## The problem
Nothing but the lines from the start of the records through the line that contains "Ru2Co3Ni3 (space group" is to be copied, and each is to be copied exactly.

## Saved entries
┄┄┄┄┄┄┄┄┄┄┄┄┄┄┄┄┄┄┄┄

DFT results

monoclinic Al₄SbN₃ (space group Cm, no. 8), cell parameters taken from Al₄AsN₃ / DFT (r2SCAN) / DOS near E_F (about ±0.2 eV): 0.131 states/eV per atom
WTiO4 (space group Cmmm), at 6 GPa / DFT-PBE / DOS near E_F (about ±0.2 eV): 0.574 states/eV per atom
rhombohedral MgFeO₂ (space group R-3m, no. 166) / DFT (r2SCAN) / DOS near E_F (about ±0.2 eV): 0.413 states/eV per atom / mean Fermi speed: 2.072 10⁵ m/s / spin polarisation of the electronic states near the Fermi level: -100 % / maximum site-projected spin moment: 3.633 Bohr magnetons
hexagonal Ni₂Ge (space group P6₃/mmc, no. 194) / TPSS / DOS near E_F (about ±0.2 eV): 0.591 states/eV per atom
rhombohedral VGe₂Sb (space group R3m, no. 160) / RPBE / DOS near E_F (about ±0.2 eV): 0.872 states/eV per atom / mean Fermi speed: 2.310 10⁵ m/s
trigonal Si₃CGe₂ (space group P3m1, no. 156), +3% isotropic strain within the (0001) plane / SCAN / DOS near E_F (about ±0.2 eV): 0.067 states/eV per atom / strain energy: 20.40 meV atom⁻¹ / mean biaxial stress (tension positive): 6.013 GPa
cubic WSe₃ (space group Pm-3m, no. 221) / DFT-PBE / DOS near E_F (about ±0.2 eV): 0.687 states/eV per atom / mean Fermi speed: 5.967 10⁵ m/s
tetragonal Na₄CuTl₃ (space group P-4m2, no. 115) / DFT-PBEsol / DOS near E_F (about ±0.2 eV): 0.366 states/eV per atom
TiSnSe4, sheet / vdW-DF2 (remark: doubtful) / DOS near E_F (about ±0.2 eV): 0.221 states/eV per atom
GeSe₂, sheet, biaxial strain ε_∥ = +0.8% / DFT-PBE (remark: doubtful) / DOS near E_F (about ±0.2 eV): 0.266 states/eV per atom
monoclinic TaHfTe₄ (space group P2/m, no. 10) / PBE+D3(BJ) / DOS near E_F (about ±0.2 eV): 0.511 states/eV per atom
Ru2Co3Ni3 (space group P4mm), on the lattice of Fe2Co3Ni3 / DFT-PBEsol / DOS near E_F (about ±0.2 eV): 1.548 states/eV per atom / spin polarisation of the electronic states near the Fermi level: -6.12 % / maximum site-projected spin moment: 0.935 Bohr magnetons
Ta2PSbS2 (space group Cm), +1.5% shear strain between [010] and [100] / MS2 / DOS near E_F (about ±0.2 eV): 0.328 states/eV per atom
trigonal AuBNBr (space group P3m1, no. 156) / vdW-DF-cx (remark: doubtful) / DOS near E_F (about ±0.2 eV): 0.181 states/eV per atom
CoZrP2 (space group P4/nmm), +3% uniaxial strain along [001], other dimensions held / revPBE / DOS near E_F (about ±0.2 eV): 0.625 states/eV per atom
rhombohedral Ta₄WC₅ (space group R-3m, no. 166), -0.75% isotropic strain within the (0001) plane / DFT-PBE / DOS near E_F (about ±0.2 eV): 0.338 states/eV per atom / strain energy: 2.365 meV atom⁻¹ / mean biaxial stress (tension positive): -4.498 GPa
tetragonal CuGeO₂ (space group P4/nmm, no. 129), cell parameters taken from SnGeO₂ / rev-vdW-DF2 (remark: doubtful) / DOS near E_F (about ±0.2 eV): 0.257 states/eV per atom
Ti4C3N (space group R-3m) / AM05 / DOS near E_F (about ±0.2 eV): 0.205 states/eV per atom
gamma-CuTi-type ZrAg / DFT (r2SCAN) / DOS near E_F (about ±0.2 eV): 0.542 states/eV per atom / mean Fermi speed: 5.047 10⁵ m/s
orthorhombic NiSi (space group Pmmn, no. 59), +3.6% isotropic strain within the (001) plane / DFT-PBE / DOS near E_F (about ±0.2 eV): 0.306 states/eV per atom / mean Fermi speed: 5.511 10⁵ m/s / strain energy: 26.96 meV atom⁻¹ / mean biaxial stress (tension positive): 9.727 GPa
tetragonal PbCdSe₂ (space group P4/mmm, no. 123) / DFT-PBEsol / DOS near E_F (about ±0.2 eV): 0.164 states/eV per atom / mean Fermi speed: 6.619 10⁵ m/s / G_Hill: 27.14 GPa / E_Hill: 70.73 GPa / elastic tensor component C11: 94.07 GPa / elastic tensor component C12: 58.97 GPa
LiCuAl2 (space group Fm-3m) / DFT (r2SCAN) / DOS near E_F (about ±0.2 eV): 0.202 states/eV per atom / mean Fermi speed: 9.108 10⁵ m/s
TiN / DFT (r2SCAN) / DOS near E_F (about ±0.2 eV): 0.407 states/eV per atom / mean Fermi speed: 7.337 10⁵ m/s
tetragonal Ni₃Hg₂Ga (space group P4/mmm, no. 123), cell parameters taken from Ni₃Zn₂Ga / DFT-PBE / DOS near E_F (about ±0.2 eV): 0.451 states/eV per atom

┄┄┄┄┄┄┄┄┄┄┄┄┄┄┄┄┄┄┄┄

## Exercise result
DFT results

monoclinic Al₄SbN₃ (space group Cm, no. 8), cell parameters taken from Al₄AsN₃ / DFT (r2SCAN) / DOS near E_F (about ±0.2 eV): 0.131 states/eV per atom
WTiO4 (space group Cmmm), at 6 GPa / DFT-PBE / DOS near E_F (about ±0.2 eV): 0.574 states/eV per atom
rhombohedral MgFeO₂ (space group R-3m, no. 166) / DFT (r2SCAN) / DOS near E_F (about ±0.2 eV): 0.413 states/eV per atom / mean Fermi speed: 2.072 10⁵ m/s / spin polarisation of the electronic states near the Fermi level: -100 % / maximum site-projected spin moment: 3.633 Bohr magnetons
hexagonal Ni₂Ge (space group P6₃/mmc, no. 194) / TPSS / DOS near E_F (about ±0.2 eV): 0.591 states/eV per atom
rhombohedral VGe₂Sb (space group R3m, no. 160) / RPBE / DOS near E_F (about ±0.2 eV): 0.872 states/eV per atom / mean Fermi speed: 2.310 10⁵ m/s
trigonal Si₃CGe₂ (space group P3m1, no. 156), +3% isotropic strain within the (0001) plane / SCAN / DOS near E_F (about ±0.2 eV): 0.067 states/eV per atom / strain energy: 20.40 meV atom⁻¹ / mean biaxial stress (tension positive): 6.013 GPa
cubic WSe₃ (space group Pm-3m, no. 221) / DFT-PBE / DOS near E_F (about ±0.2 eV): 0.687 states/eV per atom / mean Fermi speed: 5.967 10⁵ m/s
tetragonal Na₄CuTl₃ (space group P-4m2, no. 115) / DFT-PBEsol / DOS near E_F (about ±0.2 eV): 0.366 states/eV per atom
TiSnSe4, sheet / vdW-DF2 (remark: doubtful) / DOS near E_F (about ±0.2 eV): 0.221 states/eV per atom
GeSe₂, sheet, biaxial strain ε_∥ = +0.8% / DFT-PBE (remark: doubtful) / DOS near E_F (about ±0.2 eV): 0.266 states/eV per atom
monoclinic TaHfTe₄ (space group P2/m, no. 10) / PBE+D3(BJ) / DOS near E_F (about ±0.2 eV): 0.511 states/eV per atom
Ru2Co3Ni3 (space group P4mm), on the lattice of Fe2Co3Ni3 / DFT-PBEsol / DOS near E_F (about ±0.2 eV): 1.548 states/eV per atom / spin polarisation of the electronic states near the Fermi level: -6.12 % / maximum site-projected spin moment: 0.935 Bohr magnetons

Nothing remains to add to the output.